* **TASK ITEM**
Among the lines of the records below, copy those that hold the word "first".

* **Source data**
-- -- --
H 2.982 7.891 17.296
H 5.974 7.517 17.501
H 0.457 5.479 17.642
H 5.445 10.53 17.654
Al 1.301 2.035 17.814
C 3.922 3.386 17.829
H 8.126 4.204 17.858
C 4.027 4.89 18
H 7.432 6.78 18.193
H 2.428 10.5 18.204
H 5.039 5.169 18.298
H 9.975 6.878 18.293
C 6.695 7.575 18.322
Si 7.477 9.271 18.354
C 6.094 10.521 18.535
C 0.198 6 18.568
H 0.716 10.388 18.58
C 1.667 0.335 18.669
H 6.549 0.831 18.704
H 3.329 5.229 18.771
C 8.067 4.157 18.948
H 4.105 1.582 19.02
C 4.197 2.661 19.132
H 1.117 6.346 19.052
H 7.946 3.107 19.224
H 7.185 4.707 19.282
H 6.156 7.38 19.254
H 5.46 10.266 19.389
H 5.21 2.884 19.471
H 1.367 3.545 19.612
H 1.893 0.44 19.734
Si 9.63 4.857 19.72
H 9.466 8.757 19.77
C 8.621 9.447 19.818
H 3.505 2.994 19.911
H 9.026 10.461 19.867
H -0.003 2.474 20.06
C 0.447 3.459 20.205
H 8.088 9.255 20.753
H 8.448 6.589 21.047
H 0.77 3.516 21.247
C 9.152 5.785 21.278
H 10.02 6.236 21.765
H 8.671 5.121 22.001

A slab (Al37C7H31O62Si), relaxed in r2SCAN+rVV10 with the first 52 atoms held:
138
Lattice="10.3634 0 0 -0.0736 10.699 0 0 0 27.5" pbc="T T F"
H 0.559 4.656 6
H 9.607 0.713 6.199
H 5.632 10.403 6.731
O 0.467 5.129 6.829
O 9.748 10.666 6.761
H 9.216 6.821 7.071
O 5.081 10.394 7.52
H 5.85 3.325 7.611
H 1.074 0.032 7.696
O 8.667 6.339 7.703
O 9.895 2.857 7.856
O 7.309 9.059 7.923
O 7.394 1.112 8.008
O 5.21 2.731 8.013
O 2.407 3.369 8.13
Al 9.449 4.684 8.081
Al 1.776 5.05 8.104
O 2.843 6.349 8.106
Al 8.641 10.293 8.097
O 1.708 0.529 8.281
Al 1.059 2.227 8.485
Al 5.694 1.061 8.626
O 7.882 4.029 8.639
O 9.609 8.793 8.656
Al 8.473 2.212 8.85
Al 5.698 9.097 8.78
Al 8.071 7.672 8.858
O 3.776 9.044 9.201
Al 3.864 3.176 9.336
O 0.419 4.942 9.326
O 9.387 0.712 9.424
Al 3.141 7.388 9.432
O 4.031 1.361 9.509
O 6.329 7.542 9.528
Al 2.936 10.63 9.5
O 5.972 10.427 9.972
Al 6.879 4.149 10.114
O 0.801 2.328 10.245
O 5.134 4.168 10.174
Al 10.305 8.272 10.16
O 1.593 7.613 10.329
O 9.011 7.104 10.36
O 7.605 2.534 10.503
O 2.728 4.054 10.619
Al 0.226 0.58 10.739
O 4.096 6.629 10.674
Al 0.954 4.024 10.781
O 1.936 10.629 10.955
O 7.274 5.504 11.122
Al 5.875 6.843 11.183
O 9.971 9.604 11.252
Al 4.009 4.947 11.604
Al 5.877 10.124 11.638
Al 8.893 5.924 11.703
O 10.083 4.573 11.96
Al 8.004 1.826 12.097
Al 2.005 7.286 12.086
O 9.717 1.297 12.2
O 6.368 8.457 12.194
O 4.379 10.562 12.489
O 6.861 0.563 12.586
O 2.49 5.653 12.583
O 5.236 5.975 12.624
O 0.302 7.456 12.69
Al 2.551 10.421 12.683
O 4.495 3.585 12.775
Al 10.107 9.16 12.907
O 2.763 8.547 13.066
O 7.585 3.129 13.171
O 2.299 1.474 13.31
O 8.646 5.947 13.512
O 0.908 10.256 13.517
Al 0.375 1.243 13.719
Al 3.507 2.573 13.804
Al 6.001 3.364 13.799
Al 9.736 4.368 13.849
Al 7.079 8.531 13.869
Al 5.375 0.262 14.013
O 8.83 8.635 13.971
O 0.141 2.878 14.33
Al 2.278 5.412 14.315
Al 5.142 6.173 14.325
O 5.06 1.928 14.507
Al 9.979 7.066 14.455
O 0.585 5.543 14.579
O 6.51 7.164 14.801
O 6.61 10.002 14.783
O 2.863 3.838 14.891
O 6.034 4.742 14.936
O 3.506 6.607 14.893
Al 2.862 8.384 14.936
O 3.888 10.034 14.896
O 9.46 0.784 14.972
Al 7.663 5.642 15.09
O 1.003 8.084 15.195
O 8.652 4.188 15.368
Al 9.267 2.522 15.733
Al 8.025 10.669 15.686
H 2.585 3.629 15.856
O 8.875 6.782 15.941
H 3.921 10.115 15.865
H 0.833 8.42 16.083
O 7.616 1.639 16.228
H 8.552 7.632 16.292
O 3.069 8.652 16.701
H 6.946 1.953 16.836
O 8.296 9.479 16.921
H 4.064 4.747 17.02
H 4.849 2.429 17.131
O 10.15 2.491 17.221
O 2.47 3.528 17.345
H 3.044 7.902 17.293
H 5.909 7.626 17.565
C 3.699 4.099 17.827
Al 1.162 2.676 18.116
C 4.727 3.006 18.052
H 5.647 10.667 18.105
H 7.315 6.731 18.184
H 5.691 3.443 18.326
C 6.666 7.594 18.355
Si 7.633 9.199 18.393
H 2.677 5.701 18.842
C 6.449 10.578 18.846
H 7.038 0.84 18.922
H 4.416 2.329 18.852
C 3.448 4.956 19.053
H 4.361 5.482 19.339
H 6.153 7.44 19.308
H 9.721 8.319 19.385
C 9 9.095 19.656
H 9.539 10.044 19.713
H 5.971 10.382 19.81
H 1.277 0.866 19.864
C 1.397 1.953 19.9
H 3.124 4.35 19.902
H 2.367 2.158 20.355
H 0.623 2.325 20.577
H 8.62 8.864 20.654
-- -- --
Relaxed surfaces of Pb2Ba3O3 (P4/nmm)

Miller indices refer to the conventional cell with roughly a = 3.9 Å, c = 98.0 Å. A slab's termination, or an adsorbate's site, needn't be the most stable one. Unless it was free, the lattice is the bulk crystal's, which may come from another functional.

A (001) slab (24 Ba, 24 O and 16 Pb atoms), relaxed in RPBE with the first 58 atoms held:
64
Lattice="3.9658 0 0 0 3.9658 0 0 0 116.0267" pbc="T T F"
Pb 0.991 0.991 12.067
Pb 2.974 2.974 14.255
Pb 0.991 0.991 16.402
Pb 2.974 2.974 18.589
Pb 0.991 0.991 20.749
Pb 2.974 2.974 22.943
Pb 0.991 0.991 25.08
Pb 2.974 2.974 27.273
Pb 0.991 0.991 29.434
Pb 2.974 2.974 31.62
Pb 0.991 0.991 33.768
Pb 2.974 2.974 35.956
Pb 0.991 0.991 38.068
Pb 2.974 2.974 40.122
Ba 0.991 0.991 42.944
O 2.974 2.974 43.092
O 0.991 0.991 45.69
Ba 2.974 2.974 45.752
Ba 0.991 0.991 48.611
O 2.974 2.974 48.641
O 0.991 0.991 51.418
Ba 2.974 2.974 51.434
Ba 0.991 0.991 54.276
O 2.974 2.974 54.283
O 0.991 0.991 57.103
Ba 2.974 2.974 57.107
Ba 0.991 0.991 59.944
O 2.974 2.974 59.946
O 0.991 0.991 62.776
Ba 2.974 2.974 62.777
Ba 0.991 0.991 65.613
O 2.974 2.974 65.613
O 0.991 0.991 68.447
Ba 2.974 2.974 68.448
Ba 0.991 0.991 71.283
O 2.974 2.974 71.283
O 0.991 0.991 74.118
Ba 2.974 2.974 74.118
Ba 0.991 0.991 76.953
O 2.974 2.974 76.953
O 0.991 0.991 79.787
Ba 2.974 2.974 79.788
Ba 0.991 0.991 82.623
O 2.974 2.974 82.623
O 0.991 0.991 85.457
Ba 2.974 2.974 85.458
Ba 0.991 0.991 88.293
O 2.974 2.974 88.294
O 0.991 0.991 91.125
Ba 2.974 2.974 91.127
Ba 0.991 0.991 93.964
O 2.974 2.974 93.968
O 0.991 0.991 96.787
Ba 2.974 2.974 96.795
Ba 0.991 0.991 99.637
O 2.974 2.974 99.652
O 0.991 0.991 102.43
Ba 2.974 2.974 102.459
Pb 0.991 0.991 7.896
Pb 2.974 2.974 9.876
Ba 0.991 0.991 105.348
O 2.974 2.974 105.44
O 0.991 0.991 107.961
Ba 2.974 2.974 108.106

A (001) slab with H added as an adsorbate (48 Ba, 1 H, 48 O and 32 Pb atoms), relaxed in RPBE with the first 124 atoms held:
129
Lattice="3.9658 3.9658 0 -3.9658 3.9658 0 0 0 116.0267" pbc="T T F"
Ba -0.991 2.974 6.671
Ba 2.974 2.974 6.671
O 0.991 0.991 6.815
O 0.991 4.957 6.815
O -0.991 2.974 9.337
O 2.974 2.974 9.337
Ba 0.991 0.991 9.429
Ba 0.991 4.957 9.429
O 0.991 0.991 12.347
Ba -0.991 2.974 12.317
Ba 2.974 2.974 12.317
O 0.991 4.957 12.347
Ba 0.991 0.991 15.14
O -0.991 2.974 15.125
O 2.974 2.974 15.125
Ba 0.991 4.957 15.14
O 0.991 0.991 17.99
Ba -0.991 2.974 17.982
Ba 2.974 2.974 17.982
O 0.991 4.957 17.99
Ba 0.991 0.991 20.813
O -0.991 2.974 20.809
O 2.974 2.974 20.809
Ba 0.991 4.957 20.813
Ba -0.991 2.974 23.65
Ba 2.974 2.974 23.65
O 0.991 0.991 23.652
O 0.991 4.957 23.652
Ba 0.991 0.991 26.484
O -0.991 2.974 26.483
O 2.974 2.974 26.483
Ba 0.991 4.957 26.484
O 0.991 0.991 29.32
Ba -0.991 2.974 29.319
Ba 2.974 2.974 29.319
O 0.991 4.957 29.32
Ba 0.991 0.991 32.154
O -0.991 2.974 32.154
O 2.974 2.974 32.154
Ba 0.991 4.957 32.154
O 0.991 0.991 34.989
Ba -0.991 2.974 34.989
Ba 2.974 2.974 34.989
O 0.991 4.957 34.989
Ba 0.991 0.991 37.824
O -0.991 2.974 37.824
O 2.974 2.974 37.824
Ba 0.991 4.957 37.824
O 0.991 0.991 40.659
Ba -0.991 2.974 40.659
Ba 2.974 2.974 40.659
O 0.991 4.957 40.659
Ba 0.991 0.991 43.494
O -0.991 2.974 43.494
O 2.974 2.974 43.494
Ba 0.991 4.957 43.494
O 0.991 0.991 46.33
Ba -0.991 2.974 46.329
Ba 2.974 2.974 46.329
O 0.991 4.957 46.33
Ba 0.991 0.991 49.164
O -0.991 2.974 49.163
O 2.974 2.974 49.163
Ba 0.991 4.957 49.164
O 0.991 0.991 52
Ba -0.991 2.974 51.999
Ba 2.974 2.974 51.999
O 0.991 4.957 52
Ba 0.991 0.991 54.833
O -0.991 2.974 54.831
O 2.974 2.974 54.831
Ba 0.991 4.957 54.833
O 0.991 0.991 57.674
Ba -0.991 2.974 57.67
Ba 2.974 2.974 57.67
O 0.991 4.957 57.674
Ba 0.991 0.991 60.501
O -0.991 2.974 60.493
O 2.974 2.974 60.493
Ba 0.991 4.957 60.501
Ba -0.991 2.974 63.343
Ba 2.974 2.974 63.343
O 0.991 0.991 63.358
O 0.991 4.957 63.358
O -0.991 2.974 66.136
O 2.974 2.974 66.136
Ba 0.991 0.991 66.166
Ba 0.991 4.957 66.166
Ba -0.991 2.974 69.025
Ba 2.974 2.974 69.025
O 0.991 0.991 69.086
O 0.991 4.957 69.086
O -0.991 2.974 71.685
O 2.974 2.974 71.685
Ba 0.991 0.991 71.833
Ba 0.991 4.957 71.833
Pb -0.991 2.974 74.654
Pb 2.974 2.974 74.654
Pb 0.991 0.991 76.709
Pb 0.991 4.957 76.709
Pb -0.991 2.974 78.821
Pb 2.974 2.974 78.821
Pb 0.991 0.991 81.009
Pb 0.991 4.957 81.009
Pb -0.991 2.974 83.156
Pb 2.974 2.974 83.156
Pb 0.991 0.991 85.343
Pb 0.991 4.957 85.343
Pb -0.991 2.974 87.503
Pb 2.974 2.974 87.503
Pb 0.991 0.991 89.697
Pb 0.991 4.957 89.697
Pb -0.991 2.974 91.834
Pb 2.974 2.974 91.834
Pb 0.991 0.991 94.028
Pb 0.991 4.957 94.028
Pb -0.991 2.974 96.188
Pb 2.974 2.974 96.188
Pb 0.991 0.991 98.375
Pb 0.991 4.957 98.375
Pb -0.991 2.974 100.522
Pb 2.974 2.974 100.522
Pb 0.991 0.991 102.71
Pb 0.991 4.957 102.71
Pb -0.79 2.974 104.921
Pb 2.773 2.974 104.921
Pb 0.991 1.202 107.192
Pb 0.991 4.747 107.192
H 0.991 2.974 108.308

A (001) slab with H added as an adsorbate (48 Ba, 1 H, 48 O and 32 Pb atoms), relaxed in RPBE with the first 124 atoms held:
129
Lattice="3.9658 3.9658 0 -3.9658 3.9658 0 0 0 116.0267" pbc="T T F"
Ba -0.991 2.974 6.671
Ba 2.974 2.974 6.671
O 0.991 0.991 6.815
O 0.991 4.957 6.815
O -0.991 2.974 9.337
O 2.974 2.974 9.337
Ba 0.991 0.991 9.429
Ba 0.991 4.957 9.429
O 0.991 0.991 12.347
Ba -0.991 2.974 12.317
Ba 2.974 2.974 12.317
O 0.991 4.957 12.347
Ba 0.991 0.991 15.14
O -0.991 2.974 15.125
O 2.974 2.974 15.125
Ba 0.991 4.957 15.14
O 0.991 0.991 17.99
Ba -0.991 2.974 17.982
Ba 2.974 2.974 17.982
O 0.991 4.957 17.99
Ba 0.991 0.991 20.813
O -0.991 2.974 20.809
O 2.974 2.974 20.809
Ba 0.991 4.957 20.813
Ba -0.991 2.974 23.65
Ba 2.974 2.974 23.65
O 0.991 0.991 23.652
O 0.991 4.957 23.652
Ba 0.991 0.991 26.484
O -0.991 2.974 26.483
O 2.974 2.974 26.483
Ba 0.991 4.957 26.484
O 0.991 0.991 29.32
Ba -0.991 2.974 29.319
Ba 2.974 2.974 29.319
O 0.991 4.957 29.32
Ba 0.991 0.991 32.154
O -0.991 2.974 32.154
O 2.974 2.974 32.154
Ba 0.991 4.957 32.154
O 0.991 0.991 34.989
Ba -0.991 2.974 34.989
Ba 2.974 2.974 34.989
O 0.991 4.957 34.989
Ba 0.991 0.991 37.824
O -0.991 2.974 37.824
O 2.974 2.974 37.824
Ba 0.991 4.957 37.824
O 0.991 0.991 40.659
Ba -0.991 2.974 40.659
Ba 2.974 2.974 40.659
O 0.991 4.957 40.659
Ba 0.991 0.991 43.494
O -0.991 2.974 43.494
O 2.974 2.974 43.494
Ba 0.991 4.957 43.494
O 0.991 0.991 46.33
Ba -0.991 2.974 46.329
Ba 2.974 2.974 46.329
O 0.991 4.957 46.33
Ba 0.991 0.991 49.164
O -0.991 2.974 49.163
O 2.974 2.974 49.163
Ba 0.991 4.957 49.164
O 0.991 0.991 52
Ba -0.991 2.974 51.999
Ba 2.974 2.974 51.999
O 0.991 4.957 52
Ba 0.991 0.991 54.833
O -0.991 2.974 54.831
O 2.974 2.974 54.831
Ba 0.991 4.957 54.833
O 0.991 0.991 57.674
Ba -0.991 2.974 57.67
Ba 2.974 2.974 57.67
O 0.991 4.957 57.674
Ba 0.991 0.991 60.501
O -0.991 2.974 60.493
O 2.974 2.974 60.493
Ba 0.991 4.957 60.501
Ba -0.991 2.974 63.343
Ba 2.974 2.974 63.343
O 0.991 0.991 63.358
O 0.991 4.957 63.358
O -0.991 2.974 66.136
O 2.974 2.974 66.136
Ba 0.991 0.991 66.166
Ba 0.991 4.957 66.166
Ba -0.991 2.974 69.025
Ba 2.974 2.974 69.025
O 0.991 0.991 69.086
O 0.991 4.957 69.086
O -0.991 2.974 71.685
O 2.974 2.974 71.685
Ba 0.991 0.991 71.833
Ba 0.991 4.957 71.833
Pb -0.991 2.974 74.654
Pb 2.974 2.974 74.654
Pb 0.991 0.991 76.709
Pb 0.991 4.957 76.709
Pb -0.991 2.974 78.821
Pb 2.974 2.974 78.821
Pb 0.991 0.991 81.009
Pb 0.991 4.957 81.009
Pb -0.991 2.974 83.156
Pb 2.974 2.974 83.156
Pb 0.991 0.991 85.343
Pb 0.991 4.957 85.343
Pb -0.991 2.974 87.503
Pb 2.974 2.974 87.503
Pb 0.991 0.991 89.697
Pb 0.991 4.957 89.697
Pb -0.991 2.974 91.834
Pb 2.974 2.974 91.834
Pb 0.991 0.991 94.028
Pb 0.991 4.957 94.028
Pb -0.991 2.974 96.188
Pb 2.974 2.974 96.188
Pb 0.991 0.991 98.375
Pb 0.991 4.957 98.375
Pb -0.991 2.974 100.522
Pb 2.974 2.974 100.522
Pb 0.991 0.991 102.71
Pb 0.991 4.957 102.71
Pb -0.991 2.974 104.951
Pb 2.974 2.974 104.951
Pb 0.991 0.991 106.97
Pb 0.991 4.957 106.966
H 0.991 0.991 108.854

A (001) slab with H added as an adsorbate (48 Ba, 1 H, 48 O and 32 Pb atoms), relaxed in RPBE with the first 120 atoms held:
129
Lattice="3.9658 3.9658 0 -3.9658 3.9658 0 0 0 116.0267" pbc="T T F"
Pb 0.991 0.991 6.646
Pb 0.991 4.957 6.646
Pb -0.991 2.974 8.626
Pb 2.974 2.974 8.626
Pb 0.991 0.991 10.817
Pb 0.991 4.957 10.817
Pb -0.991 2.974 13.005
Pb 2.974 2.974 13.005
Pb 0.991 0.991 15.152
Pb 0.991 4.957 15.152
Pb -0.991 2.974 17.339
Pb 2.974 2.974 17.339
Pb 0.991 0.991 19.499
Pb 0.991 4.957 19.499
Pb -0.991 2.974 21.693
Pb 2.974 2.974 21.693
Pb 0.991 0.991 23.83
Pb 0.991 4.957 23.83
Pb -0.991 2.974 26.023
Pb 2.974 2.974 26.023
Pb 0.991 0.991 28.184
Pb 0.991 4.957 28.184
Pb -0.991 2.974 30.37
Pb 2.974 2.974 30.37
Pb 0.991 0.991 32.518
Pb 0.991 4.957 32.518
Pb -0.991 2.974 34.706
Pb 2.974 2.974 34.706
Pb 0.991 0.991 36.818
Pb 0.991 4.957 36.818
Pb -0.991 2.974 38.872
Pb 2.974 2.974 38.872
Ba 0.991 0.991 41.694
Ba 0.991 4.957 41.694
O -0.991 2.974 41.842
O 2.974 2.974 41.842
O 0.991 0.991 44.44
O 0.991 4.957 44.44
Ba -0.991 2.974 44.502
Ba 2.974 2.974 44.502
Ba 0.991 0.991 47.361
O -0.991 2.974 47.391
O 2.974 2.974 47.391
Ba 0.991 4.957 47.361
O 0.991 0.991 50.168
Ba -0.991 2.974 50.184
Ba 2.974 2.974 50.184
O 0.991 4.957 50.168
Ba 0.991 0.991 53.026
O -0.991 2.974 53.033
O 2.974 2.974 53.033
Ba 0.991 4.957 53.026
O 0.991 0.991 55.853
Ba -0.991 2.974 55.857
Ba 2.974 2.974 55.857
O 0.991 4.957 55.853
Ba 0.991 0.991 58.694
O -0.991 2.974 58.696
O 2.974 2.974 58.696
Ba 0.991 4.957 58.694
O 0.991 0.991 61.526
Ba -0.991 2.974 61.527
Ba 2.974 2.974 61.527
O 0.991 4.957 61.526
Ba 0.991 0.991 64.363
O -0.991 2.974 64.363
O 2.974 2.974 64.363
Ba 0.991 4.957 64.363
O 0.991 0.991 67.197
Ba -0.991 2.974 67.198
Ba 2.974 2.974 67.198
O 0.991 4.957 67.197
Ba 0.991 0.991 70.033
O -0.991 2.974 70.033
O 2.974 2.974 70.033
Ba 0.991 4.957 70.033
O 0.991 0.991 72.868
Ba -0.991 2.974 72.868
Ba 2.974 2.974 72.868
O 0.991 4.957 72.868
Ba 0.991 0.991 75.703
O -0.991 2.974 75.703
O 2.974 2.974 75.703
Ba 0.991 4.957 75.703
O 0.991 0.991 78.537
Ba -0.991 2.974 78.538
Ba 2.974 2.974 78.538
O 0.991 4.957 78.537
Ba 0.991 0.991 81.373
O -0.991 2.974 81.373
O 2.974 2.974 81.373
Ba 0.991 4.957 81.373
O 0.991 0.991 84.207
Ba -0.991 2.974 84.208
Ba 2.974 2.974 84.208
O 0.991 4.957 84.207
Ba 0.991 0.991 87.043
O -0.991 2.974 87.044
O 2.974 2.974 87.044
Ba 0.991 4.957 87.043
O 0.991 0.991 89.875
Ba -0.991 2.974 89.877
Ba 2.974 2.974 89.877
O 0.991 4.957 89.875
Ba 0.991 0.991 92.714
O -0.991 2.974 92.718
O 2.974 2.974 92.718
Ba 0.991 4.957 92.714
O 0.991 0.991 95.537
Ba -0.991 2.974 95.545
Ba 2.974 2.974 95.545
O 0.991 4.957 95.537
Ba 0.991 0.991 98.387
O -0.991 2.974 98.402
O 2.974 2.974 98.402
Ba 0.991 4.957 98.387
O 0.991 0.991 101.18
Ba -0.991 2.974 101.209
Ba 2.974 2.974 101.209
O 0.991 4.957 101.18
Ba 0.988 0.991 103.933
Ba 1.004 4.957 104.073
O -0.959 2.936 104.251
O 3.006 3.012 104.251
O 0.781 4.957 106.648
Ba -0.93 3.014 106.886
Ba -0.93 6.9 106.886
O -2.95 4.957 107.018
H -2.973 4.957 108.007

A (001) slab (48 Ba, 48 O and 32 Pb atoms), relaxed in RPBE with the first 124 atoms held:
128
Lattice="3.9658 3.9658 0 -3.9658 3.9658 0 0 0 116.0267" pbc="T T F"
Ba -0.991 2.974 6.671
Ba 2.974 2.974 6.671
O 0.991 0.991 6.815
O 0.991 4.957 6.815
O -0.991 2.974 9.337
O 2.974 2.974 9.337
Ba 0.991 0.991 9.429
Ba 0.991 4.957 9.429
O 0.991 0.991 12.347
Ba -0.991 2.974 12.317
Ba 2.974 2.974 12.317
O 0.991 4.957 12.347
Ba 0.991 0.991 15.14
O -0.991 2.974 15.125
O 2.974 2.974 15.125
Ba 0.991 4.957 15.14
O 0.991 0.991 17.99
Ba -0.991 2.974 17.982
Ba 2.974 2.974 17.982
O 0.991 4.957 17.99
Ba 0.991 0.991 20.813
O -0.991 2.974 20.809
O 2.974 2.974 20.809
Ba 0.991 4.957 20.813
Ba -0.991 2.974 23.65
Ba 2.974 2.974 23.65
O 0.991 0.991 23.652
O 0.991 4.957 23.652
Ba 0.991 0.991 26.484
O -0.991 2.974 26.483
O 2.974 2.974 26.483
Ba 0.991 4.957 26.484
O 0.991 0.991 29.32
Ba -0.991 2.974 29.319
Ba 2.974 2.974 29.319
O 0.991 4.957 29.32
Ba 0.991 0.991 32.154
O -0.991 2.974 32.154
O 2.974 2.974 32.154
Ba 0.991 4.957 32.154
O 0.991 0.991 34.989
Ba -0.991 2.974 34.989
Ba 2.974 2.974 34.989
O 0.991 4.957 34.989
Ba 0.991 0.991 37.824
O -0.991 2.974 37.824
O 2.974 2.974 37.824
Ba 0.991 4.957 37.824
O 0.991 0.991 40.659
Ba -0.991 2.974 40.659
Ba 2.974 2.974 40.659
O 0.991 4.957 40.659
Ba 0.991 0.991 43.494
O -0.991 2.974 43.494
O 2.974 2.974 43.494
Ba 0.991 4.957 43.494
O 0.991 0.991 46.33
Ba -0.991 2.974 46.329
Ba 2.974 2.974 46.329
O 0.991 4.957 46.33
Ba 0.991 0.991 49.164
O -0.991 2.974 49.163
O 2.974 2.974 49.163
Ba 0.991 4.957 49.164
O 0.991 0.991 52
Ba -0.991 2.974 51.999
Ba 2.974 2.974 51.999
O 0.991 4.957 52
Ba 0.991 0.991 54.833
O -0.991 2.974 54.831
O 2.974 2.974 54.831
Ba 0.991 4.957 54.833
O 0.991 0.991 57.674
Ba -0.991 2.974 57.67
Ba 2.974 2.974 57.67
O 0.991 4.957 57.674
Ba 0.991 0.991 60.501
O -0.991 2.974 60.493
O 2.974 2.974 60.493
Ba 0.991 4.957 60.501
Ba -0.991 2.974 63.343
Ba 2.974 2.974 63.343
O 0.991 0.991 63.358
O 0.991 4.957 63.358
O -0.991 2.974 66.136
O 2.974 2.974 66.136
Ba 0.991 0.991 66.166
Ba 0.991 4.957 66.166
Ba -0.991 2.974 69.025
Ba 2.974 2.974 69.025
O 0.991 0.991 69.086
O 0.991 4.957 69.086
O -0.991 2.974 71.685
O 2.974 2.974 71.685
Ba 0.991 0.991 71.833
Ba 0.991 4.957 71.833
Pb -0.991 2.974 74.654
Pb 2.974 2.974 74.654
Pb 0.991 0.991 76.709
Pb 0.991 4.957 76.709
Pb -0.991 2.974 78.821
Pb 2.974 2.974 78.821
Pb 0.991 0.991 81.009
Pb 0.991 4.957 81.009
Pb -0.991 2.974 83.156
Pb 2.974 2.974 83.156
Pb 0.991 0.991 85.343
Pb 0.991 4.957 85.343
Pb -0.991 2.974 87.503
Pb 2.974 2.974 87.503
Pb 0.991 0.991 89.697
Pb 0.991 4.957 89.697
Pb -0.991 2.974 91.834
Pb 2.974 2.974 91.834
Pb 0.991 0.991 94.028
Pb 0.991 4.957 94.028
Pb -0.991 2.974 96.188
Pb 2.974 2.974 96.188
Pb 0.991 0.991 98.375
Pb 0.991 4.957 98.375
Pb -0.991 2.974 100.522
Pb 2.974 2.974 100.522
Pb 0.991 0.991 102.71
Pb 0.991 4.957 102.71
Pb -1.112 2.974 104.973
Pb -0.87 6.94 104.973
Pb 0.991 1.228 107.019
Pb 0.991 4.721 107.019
-- -- --
* **EXPECTED ANSWER**
A slab (Al37C7H31O62Si), relaxed in r2SCAN+rVV10 with the first 52 atoms held:
A (001) slab (24 Ba, 24 O and 16 Pb atoms), relaxed in RPBE with the first 58 atoms held:
A (001) slab with H added as an adsorbate (48 Ba, 1 H, 48 O and 32 Pb atoms), relaxed in RPBE with the first 124 atoms held:
A (001) slab with H added as an adsorbate (48 Ba, 1 H, 48 O and 32 Pb atoms), relaxed in RPBE with the first 124 atoms held:
A (001) slab with H added as an adsorbate (48 Ba, 1 H, 48 O and 32 Pb atoms), relaxed in RPBE with the first 120 atoms held:
A (001) slab (48 Ba, 48 O and 32 Pb atoms), relaxed in RPBE with the first 124 atoms held:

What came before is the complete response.